### [WHAT THE TASK REQUIRES]
Output only the lines of the entries that follow, starting at the one with "Mg -0.677 1.997 6.315" and running down to the one with "O -1.307 4.03 2.108", both included and unchanged.

(Stored data)
*** Begin section ***

Relaxed point defects in ZnMg4O5 (I4/m)

Each is one defect in a periodic cell, named by the atoms that it adds and removes. Nearby atoms may have rearranged, and its site needn't be the most stable one. Unless it was free, the lattice is the bulk crystal's, which may come from another functional.

N in place of one O atom (Mg40NO49Zn10, charge +1, atomic moments summing to 1.6 μB), loosely relaxed in r2SCAN:
100
Lattice="6.6708 6.6708 4.215 -6.6708 0 8.43 10.0062 -3.3354 2.1075" pbc="T T T"
Mg 7.355 -1.998 2.109
Mg 4.685 -0.676 2.107
N 0.002 -0.001 2.106
O 6.685 -0.006 2.116
Mg 2.08 0.754 2.102
O 4.045 1.306 2.105
O 7.408 -2.056 4.214
Mg 2.656 -1.339 4.211
Mg 9.338 -1.24 4.214
O 4.643 -0.69 4.207
O 11.328 -0.653 4.214
Zn 0.002 0.001 4.225
Zn 6.672 0.002 4.212
O 2.021 0.68 4.199
O 8.708 0.701 4.214
Mg 4.03 1.335 4.214
Mg 10.696 1.356 4.212
O 5.996 2.026 4.213
Mg 1.347 2.671 4.218
Mg 8.01 2.651 4.211
O 3.338 3.335 4.214
O 10.003 3.348 4.225
Mg 5.328 3.998 4.209
O 7.343 4.653 4.223
O 5.366 -2.658 6.317
Mg 7.352 -2.001 6.321
O 2.652 -1.313 6.318
O 9.339 -1.319 6.311
Mg -2.002 -0.685 6.323
Mg 4.672 -0.687 6.32
O 0.003 -0.003 6.291
O 6.677 -0.014 6.309
Mg 2.005 0.678 6.323
Mg 8.671 0.683 6.325
O -2.648 1.298 6.318
O 4.015 1.288 6.315
O 10.685 1.308 6.321
Mg -0.677 2.001 6.322
Mg 5.984 1.977 6.323
Mg 12.65 1.999 6.32
O 1.303 2.647 6.32
O 7.972 2.633 6.321
O 14.66 2.653 6.335
Zn 3.326 3.314 6.326
Zn 10.008 3.333 6.322
O 5.352 3.986 6.321
O 12.038 4.025 6.328
Mg 7.342 4.574 6.321
O 9.273 5.391 6.319
Mg 4.596 5.916 6.324
Mg 5.341 -2.652 8.425
O 0.687 -2.023 8.432
Mg 2.659 -1.332 8.426
O -2.025 -0.678 8.432
O 4.64 -0.688 8.428
Zn 0.006 -0.001 8.437
Zn 6.672 -0.004 8.427
O -4.649 0.685 8.438
O 2.027 0.676 8.429
O 8.704 0.675 8.425
Mg -2.64 1.34 8.422
Mg 4.017 1.332 8.428
Mg 10.679 1.332 8.428
O -0.673 2.023 8.426
O 5.991 2.026 8.429
O 12.637 2.028 8.429
Mg 8.007 2.641 8.43
Mg 1.338 2.656 8.429
O 3.332 3.335 8.431
O 9.997 3.339 8.418
Mg 5.326 3.995 8.435
Mg 11.996 4.011 8.428
O 0.677 4.647 8.431
O 7.343 4.651 8.419
Mg 2.644 5.328 8.435
O 4.653 5.984 8.419
O 2.667 -1.318 10.545
Mg 4.684 -0.661 10.53
O 6.679 -0.002 10.534
Mg 2.004 0.693 10.535
Mg 8.672 0.678 10.535
O 4.019 1.309 10.536
Mg -0.667 2.002 10.536
Mg 5.994 2.002 10.536
O 1.308 2.659 10.54
O 7.983 2.658 10.535
Zn 3.339 3.338 10.538
Zn 10.005 3.335 10.528
O -1.3 4.022 10.537
O 5.371 4.022 10.537
Mg 0.68 4.667 10.535
Mg 7.352 4.666 10.538
O 2.651 5.371 10.539
Zn 6.683 0.02 12.639
O 5.995 2.046 12.649
Mg 8.005 2.656 12.642
Mg 5.338 4.02 12.644
Mg 2.659 5.336 12.643
O 10.007 3.336 12.674
Zn 10.008 3.333 14.739

N in place of one O atom (Mg40NO49Zn10, atomic moments summing to 0.8 μB), loosely relaxed in r2SCAN:
100
Lattice="6.6708 6.6708 4.215 -6.6708 0 8.43 10.0062 -3.3354 2.1075" pbc="T T T"
Zn 0.008 -0.005 0.014
Mg 7.349 -1.998 2.108
Mg 4.679 -0.683 2.102
N 0.002 -0.002 2.102
Mg 2.015 0.682 2.095
O 4.028 1.3 2.098
O 7.326 -2.014 4.213
Mg 2.661 -1.34 4.203
Mg 9.325 -1.324 4.211
O 4.633 -0.683 4.212
O 11.331 -0.654 4.207
Zn -0.003 0.002 4.191
Zn 6.67 -0.003 4.213
O 2.026 0.68 4.207
O 8.707 0.689 4.208
Mg 4.018 1.332 4.207
Mg 10.693 1.339 4.208
O 5.99 2.026 4.208
Mg 1.341 2.66 4.203
Mg 8.009 2.651 4.209
O 3.338 3.334 4.209
Mg 5.335 4.007 4.213
O 7.357 4.636 4.205
O 5.361 -2.655 6.324
Mg 7.345 -1.998 6.315
O 2.652 -1.311 6.319
O 9.325 -1.305 6.321
Mg -1.996 -0.68 6.314
Mg 4.669 -0.683 6.319
O 0.004 0 6.293
O 6.672 0 6.324
Mg 2 0.677 6.313
Mg 8.672 0.682 6.314
O -2.649 1.302 6.316
O 4.016 1.293 6.316
O 10.692 1.307 6.318
Mg -0.677 1.997 6.315
Mg 5.988 1.993 6.318
Mg 12.663 2.001 6.316
O 7.974 2.644 6.316
O 1.306 2.652 6.315
O 14.655 2.652 6.318
Zn 3.339 3.333 6.318
Zn 10.012 3.338 6.312
O 5.352 3.987 6.318
O 12.047 4.017 6.315
Mg 7.357 4.657 6.313
O 9.357 5.348 6.312
Mg 4.66 5.986 6.323
Mg 5.336 -2.657 8.427
O 0.688 -2.026 8.422
Mg 2.659 -1.339 8.427
O -2.021 -0.683 8.418
O 4.639 -0.686 8.426
Zn 0.005 0 8.428
Zn 6.673 -0.001 8.426
O -4.634 0.683 8.418
O 2.03 0.68 8.422
O 8.709 0.683 8.421
Mg -2.647 1.334 8.421
Mg 4.017 1.332 8.424
Mg 10.688 1.336 8.424
O -0.679 2.029 8.421
O 5.99 2.03 8.426
O 12.653 2.034 8.425
Mg 1.338 2.654 8.422
Mg 8.009 2.651 8.422
O 3.333 3.334 8.428
O 10.006 3.333 8.423
Mg 5.334 4.009 8.422
Mg 12.003 4.018 8.425
O 0.683 4.64 8.429
O 7.357 4.642 8.425
Mg 2.652 5.333 8.424
O 4.64 5.986 8.431
O 2.655 -1.31 10.531
Mg 4.677 -0.675 10.534
O 0.005 0.001 10.532
O 6.678 0 10.528
Mg 2.003 0.681 10.532
Mg 8.673 0.68 10.529
O 4.022 1.304 10.529
Mg -0.677 1.997 10.533
Mg 5.995 2.001 10.53
O 1.303 2.649 10.531
O 7.983 2.654 10.533
Zn 3.339 3.336 10.53
Zn 10.007 3.335 10.528
O -1.301 4.018 10.531
O 5.372 4.019 10.53
Mg 0.682 4.67 10.535
Mg 7.352 4.672 10.529
O 2.654 5.366 10.531
Zn 6.674 0.003 12.639
O 5.994 2.041 12.638
Mg 8.01 2.657 12.642
O 3.339 3.334 12.632
Mg 5.342 4.016 12.638
Mg 2.665 5.331 12.639
O 10.007 3.333 12.666

N in place of one O atom (Mg96NO119Zn24, charge -1), relaxed in r2SCAN:
240
Lattice="0 13.3416 0 -13.3416 0 0 -6.6708 6.6708 12.6449" pbc="T T T"
Mg -9.325 1.337 0.001
Mg -2.653 1.33 0.005
Mg -12.011 2.652 0.005
Mg -5.34 2.657 0
Mg -1.338 4.017 0.001
Mg -10.685 5.34 -0.001
Mg -2.657 8.002 0
Mg -12.004 9.325 0.001
Mg -8.002 10.685 -0.001
Mg -1.33 10.69 0.005
Mg -10.69 12.012 0.004
Mg -4.017 12.004 0.001
Zn -13.345 13.345 0.12
O -9.311 1.307 2.108
O -2.695 1.329 2.108
Mg -14.013 1.979 2.109
Mg -7.355 2.003 2.108
O -12.012 2.695 2.108
O -5.383 2.655 2.108
Zn -10.012 3.334 2.108
Zn -3.333 3.329 2.109
O -7.979 4.026 2.108
O -1.307 4.03 2.108
Mg -12.661 4.674 2.108
Mg -5.995 4.669 2.107
O -10.687 5.383 2.108
O -4.026 5.362 2.108
Mg -8.673 5.995 2.107
Mg -2.003 5.987 2.108
O -13.342 6.671 2.108
O -6.671 6.671 2.107
Mg -4.669 7.347 2.107
Mg -11.339 7.354 2.108
O -9.315 7.979 2.107
O -2.655 7.959 2.108
Mg -14.022 8.668 2.107
Mg -7.347 8.672 2.108
O -12.035 9.311 2.107
O -5.363 9.315 2.108
Zn -10.009 10.012 2.106
Zn -3.33 10.008 2.107
O -1.329 10.646 2.107
O -7.959 10.686 2.107
Mg -5.988 11.338 2.107
Mg -12.671 11.363 2.106
O -10.646 12.012 2.107
O -4.03 12.035 2.107
Mg -8.668 12.661 2.107
Mg -1.979 12.671 2.108
N -13.342 13.342 2.107
O -6.671 13.341 2.107
Mg -11.363 14.012 2.107
Mg -4.674 14.022 2.108
Zn -13.339 13.339 4.093
Mg -12.011 2.651 4.21
Mg -5.34 2.656 4.216
O -10.001 3.349 4.222
O -3.349 3.341 4.223
Mg -14.679 4.017 4.215
Mg -8.008 4.018 4.217
O -5.99 4.641 4.219
O -12.654 4.653 4.22
Mg -10.685 5.34 4.216
Mg -4.018 5.333 4.218
O -15.378 5.982 4.219
O -8.7 5.991 4.219
Zn -13.341 6.67 4.216
Zn -6.669 6.669 4.223
O -11.305 7.359 4.218
O -4.641 7.351 4.219
Mg -9.323 8.007 4.217
Mg -2.656 8.001 4.215
O -14.029 8.689 4.22
O -7.351 8.699 4.219
Mg -12.004 9.324 4.214
Mg -5.334 9.323 4.217
O -9.993 10 4.221
O -3.341 9.993 4.222
Mg -14.672 10.689 4.21
Mg -8.002 10.684 4.215
O -12.641 11.266 4.238
O -5.983 11.304 4.218
Mg -10.689 12.011 4.21
Mg -4.017 12.004 4.214
O -15.416 12.64 4.238
O -8.689 12.654 4.22
Zn -6.67 13.341 4.216
O -11.266 14.042 4.238
O -4.653 14.029 4.22
Mg -9.324 14.678 4.214
Mg -2.651 14.671 4.21
O -14.042 15.416 4.238
O -7.359 15.378 4.218
Zn -16.673 3.333 6.32
Zn -10.009 3.333 6.319
O -14.649 4.03 6.33
O -7.973 4.024 6.328
Mg -12.663 4.669 6.322
Mg -5.992 4.671 6.329
O -10.69 5.371 6.327
O -4.024 5.369 6.328
Mg -15.344 5.991 6.325
Mg -8.67 5.992 6.329
O -13.342 6.671 6.328
O -6.67 6.67 6.333
Mg -4.671 7.35 6.329
Mg -11.339 7.35 6.325
O -15.993 7.971 6.327
O -9.318 7.973 6.328
Mg -14.02 8.672 6.322
Mg -7.35 8.67 6.329
O -12.035 9.312 6.33
O -5.369 9.317 6.328
Zn -10.011 10.009 6.318
Zn -3.335 10.01 6.318
O -14.648 10.685 6.325
O -7.971 10.69 6.327
Mg -12.664 11.345 6.306
Mg -5.992 11.339 6.325
O -10.686 12.036 6.325
O -4.03 12.034 6.33
Mg -15.338 12.663 6.305
Mg -8.672 12.663 6.322
O -13.342 13.342 6.295
O -6.671 13.341 6.328
Mg -11.345 14.02 6.306
Mg -4.67 14.02 6.322
O -15.998 14.648 6.326
O -9.312 14.649 6.33
Mg -14.02 15.338 6.306
Mg -7.351 15.344 6.325
O -12.036 15.998 6.325
O -5.371 15.993 6.327
O -12.657 4.638 8.429
O -5.985 4.64 8.438
Mg -17.357 5.337 8.435
Mg -10.686 5.336 8.433
O -15.374 5.986 8.431
O -8.701 5.985 8.438
Zn -13.342 6.671 8.43
O -11.309 7.355 8.432
O -4.64 7.356 8.438
Mg -15.998 8.006 8.433
Mg -9.326 8.005 8.435
O -14.026 8.703 8.429
O -7.356 8.701 8.438
Mg -12.007 9.327 8.427
Mg -5.337 9.326 8.435
O -16.677 10.006 8.429
O -10.006 10.006 8.43
Mg -14.676 10.687 8.424
Mg -8.007 10.685 8.433
O -12.657 11.312 8.422
O -5.987 11.309 8.431
Mg -17.357 12.006 8.427
Mg -10.687 12.007 8.425
O -15.373 12.656 8.422
O -8.703 12.657 8.429
Zn -13.344 13.343 8.403
Zn -6.671 13.342 8.431
O -11.312 14.027 8.423
O -4.639 14.026 8.429
Mg -15.998 14.676 8.425
Mg -9.327 14.677 8.427
O -14.027 15.372 8.422
O -7.355 15.374 8.431
Mg -12.008 15.997 8.425
Mg -5.336 15.997 8.433
O -16.677 16.677 8.43
O -10.006 16.677 8.43
Mg -14.677 17.356 8.427
Mg -8.005 17.357 8.435
Zn -6.669 6.669 8.457
Mg -15.343 5.992 10.538
O -13.342 6.67 10.533
Mg -11.34 7.349 10.538
O -15.983 7.978 10.53
O -9.327 7.977 10.535
Mg -14.021 8.673 10.535
O -18.706 9.327 10.535
O -12.041 9.322 10.533
Zn -16.678 10.002 10.541
Zn -10.001 10.002 10.542
O -14.644 10.695 10.532
O -7.978 10.7 10.53
Mg -12.662 11.342 10.531
Mg -5.992 11.34 10.538
O -17.361 12.041 10.533
O -10.695 12.039 10.532
Mg -15.341 12.662 10.531
Mg -8.673 12.661 10.535
O -13.342 13.342 10.527
O -6.671 13.341 10.533
Mg -18.01 14.021 10.535
Mg -11.342 14.02 10.531
O -15.988 14.644 10.532
O -9.322 14.641 10.533
Mg -14.021 15.341 10.531
Mg -7.349 15.342 10.538
O -18.705 15.983 10.53
O -12.04 15.988 10.532
Zn -16.681 16.679 10.539
Zn -10.003 16.679 10.54
O -14.642 17.361 10.533
O -7.977 17.356 10.534
Mg -12.662 18.009 10.535
O -17.356 18.706 10.534
O -10.7 18.705 10.53
Mg -8.667 5.992 10.554
O -6.671 6.671 10.564
Mg -18.016 7.349 10.554
Mg -7.349 8.667 10.554
Mg -5.993 18.015 10.554
Zn -13.342 6.671 12.643
O -17.938 7.372 12.622
O -11.324 7.359 12.64
O -14.03 8.707 12.641
O -7.372 8.746 12.622
O -16.671 10.02 12.638
O -10.02 10.012 12.639
Mg -14.679 10.689 12.643
O -19.325 11.324 12.64
O -12.662 11.313 12.641
Mg -10.689 12.004 12.643
O -15.372 12.661 12.641
O -8.707 12.653 12.642
Zn -13.344 13.343 12.636
Zn -6.671 13.342 12.643
O -17.976 14.03 12.641
O -11.312 14.022 12.641
Mg -15.995 14.679 12.642
O -14.022 15.371 12.641
O -7.359 15.36 12.64
Mg -12.004 15.994 12.643
O -16.664 16.671 12.637
O -10.012 16.663 12.638
O -19.312 17.938 12.622
O -12.653 17.976 12.641
O -15.36 19.324 12.64
O -8.746 19.311 12.622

*** End section ***

### [WRITTEN SOLUTION]
Mg -0.677 1.997 6.315
Mg 5.988 1.993 6.318
Mg 12.663 2.001 6.316
O 7.974 2.644 6.316
O 1.306 2.652 6.315
O 14.655 2.652 6.318
Zn 3.339 3.333 6.318
Zn 10.012 3.338 6.312
O 5.352 3.987 6.318
O 12.047 4.017 6.315
Mg 7.357 4.657 6.313
O 9.357 5.348 6.312
Mg 4.66 5.986 6.323
Mg 5.336 -2.657 8.427
O 0.688 -2.026 8.422
Mg 2.659 -1.339 8.427
O -2.021 -0.683 8.418
O 4.639 -0.686 8.426
Zn 0.005 0 8.428
Zn 6.673 -0.001 8.426
O -4.634 0.683 8.418
O 2.03 0.68 8.422
O 8.709 0.683 8.421
Mg -2.647 1.334 8.421
Mg 4.017 1.332 8.424
Mg 10.688 1.336 8.424
O -0.679 2.029 8.421
O 5.99 2.03 8.426
O 12.653 2.034 8.425
Mg 1.338 2.654 8.422
Mg 8.009 2.651 8.422
O 3.333 3.334 8.428
O 10.006 3.333 8.423
Mg 5.334 4.009 8.422
Mg 12.003 4.018 8.425
O 0.683 4.64 8.429
O 7.357 4.642 8.425
Mg 2.652 5.333 8.424
O 4.64 5.986 8.431
O 2.655 -1.31 10.531
Mg 4.677 -0.675 10.534
O 0.005 0.001 10.532
O 6.678 0 10.528
Mg 2.003 0.681 10.532
Mg 8.673 0.68 10.529
O 4.022 1.304 10.529
Mg -0.677 1.997 10.533
Mg 5.995 2.001 10.53
O 1.303 2.649 10.531
O 7.983 2.654 10.533
Zn 3.339 3.336 10.53
Zn 10.007 3.335 10.528
O -1.301 4.018 10.531
O 5.372 4.019 10.53
Mg 0.682 4.67 10.535
Mg 7.352 4.672 10.529
O 2.654 5.366 10.531
Zn 6.674 0.003 12.639
O 5.994 2.041 12.638
Mg 8.01 2.657 12.642
O 3.339 3.334 12.632
Mg 5.342 4.016 12.638
Mg 2.665 5.331 12.639
O 10.007 3.333 12.666

N in place of one O atom (Mg96NO119Zn24, charge -1), relaxed in r2SCAN:
240
Lattice="0 13.3416 0 -13.3416 0 0 -6.6708 6.6708 12.6449" pbc="T T T"
Mg -9.325 1.337 0.001
Mg -2.653 1.33 0.005
Mg -12.011 2.652 0.005
Mg -5.34 2.657 0
Mg -1.338 4.017 0.001
Mg -10.685 5.34 -0.001
Mg -2.657 8.002 0
Mg -12.004 9.325 0.001
Mg -8.002 10.685 -0.001
Mg -1.33 10.69 0.005
Mg -10.69 12.012 0.004
Mg -4.017 12.004 0.001
Zn -13.345 13.345 0.12
O -9.311 1.307 2.108
O -2.695 1.329 2.108
Mg -14.013 1.979 2.109
Mg -7.355 2.003 2.108
O -12.012 2.695 2.108
O -5.383 2.655 2.108
Zn -10.012 3.334 2.108
Zn -3.333 3.329 2.109
O -7.979 4.026 2.108
O -1.307 4.03 2.108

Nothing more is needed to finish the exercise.